Exercise directions. Scan the records below for the word "computed". Copy each line where it appears.

*** Given records ***

Calculated properties

LiSiBO₄ (C222₁)
functional: DD-r2SCANH
computed bandgap energy: 10.82 eV

Na₅Sc₃O₆F₂ (R3̄m)
functional: GW (G0W0@r2SCAN)
computed bandgap energy: 7.15 eV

First-principles data

r²SCAN gives tetragonal AgLaOTe [P4/mmm] an atomic volume of 22.8 Å3/atom.

G0W0 from r²SCAN predicts that Zn4Si [I4/m] has a G0W0 electron lifetime at 2 eV of 19.0 fs, an electron inelastic mean free path λ at 2 eV in the G0W0 approximation of 24.5 nm, an electron inelastic mean free path λ at 5 eV in the G0W0 approximation of 4.6 nm, a G0W0 hole lifetime at 2 eV of 13.9 fs and an inelastic mean free path (IMFP) of 2 eV holes from G₀W₀ of 15.4 nm.

HSE06 predicts that the aluminum nitride AlN (remark: with a line 75% as strong at 621 cm⁻¹) has a dominant Raman peak frequency from the HSE06 hybrid functional of 666 1/cm.

r²SCAN gives orthorhombic GeSi2N2 [Cmc2_1] a net magnetization of 0.00 Bohr magnetons per atom.

r²SCAN predicts that trigonal lanthanum bismuth hafnium oxide LaBiHf2O7 [P3_121] has a formation energy from the elements of -3.25 eV atom⁻¹.

r²SCAN+U gives monoclinic magnesium manganese niobium oxide Mg2MnNb2O8(010) [C2/c] a surface energy σ of 1.07 J/m^2.

r²SCAN+rVV10 gives orthorhombic cesium silver cadmium telluride CsAgCdTe2(011) [Pnma] a surface energy σ of 0.41 J/m^2.

PBEsol gives Si2C5 [Pna21] a B_0 of 17 GPa.

Boltzmann equation in r²SCAN predicts that monoclinic cesium mercury aluminum selenide CsHgAlSe3 [C2/c] (temperature: 300) has a BTE-calculated mean phonon thermal conductivity κ_ph at 300 K using the r²SCAN functional of 0.41 W/mK, a 300 K lattice thermal conductivity (LTC) in the lowest-κ direction from r2SCAN Boltzmann transport calculations of 0.30 W/mK, a κ_L,max/κ_L,min at 300 K (r2SCAN, BTE) of 2.00, a mean fractional phonon linewidth ⟨Γ/ω⟩ at T = 300 K from r²SCAN of 3.8 % and a r2SCAN coherence fraction κ_C/(κ_P + κ_C) at 300 K of 30 %.

HSE06 gives orthorhombic ordered Mg0.5Zn0.5S [Cmmm] a formation energy from the elements of -1.23 eV atom⁻¹.

r²SCAN+rVV10 gives the (110) surface of LiAgInAlSe4 [I-4] a surface energy σ of 0.56 J/m^2.

r²SCAN gives monoclinic Hf5O2N5 [C2/m] a crystal density of 11.88 g/cm3, a signed distance to the hull of all other phases (positive above) of 57 meV per atom, a cohesive energy of 7.49 eV atom⁻¹ and a density of states at the Fermi energy of 0.08 per eV per atom.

***

Result for this exercise.
computed bandgap energy: 10.82 eV
computed bandgap energy: 7.15 eV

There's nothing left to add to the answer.